- WORK ITEM: Using the records below, repeat exactly the lines from the one holding "For each compound: ML-estimated" through the one holding "KSnPSe4: 1.95 16.7", both ends included, and no others.

---+---

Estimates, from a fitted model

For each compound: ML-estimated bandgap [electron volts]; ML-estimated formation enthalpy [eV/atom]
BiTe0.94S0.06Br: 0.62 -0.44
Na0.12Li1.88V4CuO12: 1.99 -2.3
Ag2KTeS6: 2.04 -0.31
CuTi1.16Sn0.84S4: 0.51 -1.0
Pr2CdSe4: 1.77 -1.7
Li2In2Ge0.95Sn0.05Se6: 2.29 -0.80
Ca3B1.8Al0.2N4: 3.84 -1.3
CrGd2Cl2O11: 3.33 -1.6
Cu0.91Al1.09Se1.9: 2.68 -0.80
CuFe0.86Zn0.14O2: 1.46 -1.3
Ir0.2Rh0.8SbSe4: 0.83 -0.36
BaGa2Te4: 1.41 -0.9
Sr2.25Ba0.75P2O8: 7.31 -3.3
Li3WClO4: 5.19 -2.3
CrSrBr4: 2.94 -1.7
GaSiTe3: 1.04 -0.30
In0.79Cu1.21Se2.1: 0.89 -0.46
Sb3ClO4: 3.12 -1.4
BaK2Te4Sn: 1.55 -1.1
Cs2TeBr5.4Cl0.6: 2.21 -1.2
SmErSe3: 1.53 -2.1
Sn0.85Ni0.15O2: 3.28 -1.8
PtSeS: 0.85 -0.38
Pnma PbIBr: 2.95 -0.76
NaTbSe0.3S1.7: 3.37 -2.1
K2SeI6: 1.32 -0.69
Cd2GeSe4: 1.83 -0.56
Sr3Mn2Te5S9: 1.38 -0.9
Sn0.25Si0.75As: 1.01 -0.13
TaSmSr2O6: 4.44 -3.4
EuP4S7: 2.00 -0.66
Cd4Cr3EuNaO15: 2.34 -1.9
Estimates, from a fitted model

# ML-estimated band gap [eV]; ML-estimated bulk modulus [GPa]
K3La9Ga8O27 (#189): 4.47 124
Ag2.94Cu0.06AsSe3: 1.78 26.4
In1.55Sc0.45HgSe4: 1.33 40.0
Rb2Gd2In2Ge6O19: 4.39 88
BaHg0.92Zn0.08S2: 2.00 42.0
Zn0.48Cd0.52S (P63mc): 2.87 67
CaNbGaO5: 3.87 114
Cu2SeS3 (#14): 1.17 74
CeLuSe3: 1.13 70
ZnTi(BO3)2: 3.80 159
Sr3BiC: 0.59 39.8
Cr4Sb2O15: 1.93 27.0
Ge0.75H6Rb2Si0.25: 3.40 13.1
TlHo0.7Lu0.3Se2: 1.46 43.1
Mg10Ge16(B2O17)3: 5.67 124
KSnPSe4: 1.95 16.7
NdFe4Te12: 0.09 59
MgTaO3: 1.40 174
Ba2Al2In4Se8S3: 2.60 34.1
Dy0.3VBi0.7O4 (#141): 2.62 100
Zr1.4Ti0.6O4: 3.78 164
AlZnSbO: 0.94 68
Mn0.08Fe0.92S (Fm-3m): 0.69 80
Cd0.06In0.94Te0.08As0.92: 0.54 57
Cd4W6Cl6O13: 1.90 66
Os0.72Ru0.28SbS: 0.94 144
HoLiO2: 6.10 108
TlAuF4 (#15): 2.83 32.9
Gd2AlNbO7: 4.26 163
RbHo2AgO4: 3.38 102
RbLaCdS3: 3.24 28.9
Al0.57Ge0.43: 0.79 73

---+---

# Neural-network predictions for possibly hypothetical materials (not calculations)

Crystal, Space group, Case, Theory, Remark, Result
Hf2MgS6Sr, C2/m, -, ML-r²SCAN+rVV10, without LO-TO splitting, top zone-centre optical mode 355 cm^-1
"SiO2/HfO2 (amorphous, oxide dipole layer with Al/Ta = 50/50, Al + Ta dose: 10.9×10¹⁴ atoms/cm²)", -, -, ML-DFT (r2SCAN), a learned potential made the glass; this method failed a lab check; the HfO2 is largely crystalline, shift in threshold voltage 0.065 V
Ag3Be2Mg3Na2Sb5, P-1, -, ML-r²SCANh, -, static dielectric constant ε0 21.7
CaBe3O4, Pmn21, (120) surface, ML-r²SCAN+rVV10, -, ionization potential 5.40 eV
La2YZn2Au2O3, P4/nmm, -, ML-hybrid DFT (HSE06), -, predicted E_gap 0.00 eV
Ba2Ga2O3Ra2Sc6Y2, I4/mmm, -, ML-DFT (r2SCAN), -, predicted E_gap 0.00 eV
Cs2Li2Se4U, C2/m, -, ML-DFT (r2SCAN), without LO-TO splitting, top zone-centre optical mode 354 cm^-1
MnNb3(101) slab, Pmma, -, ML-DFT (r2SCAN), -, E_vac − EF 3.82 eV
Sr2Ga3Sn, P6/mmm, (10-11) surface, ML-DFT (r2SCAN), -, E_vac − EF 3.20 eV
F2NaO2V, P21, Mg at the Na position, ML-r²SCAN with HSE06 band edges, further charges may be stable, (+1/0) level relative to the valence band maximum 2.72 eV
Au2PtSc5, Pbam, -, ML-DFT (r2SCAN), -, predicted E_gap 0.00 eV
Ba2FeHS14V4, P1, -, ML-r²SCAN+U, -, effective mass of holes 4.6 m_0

---+---

- RESULT OF THIS EXERCISE:
For each compound: ML-estimated bandgap [electron volts]; ML-estimated formation enthalpy [eV/atom]
BiTe0.94S0.06Br: 0.62 -0.44
Na0.12Li1.88V4CuO12: 1.99 -2.3
Ag2KTeS6: 2.04 -0.31
CuTi1.16Sn0.84S4: 0.51 -1.0
Pr2CdSe4: 1.77 -1.7
Li2In2Ge0.95Sn0.05Se6: 2.29 -0.80
Ca3B1.8Al0.2N4: 3.84 -1.3
CrGd2Cl2O11: 3.33 -1.6
Cu0.91Al1.09Se1.9: 2.68 -0.80
CuFe0.86Zn0.14O2: 1.46 -1.3
Ir0.2Rh0.8SbSe4: 0.83 -0.36
BaGa2Te4: 1.41 -0.9
Sr2.25Ba0.75P2O8: 7.31 -3.3
Li3WClO4: 5.19 -2.3
CrSrBr4: 2.94 -1.7
GaSiTe3: 1.04 -0.30
In0.79Cu1.21Se2.1: 0.89 -0.46
Sb3ClO4: 3.12 -1.4
BaK2Te4Sn: 1.55 -1.1
Cs2TeBr5.4Cl0.6: 2.21 -1.2
SmErSe3: 1.53 -2.1
Sn0.85Ni0.15O2: 3.28 -1.8
PtSeS: 0.85 -0.38
Pnma PbIBr: 2.95 -0.76
NaTbSe0.3S1.7: 3.37 -2.1
K2SeI6: 1.32 -0.69
Cd2GeSe4: 1.83 -0.56
Sr3Mn2Te5S9: 1.38 -0.9
Sn0.25Si0.75As: 1.01 -0.13
TaSmSr2O6: 4.44 -3.4
EuP4S7: 2.00 -0.66
Cd4Cr3EuNaO15: 2.34 -1.9
Estimates, from a fitted model

# ML-estimated band gap [eV]; ML-estimated bulk modulus [GPa]
K3La9Ga8O27 (#189): 4.47 124
Ag2.94Cu0.06AsSe3: 1.78 26.4
In1.55Sc0.45HgSe4: 1.33 40.0
Rb2Gd2In2Ge6O19: 4.39 88
BaHg0.92Zn0.08S2: 2.00 42.0
Zn0.48Cd0.52S (P63mc): 2.87 67
CaNbGaO5: 3.87 114
Cu2SeS3 (#14): 1.17 74
CeLuSe3: 1.13 70
ZnTi(BO3)2: 3.80 159
Sr3BiC: 0.59 39.8
Cr4Sb2O15: 1.93 27.0
Ge0.75H6Rb2Si0.25: 3.40 13.1
TlHo0.7Lu0.3Se2: 1.46 43.1
Mg10Ge16(B2O17)3: 5.67 124
KSnPSe4: 1.95 16.7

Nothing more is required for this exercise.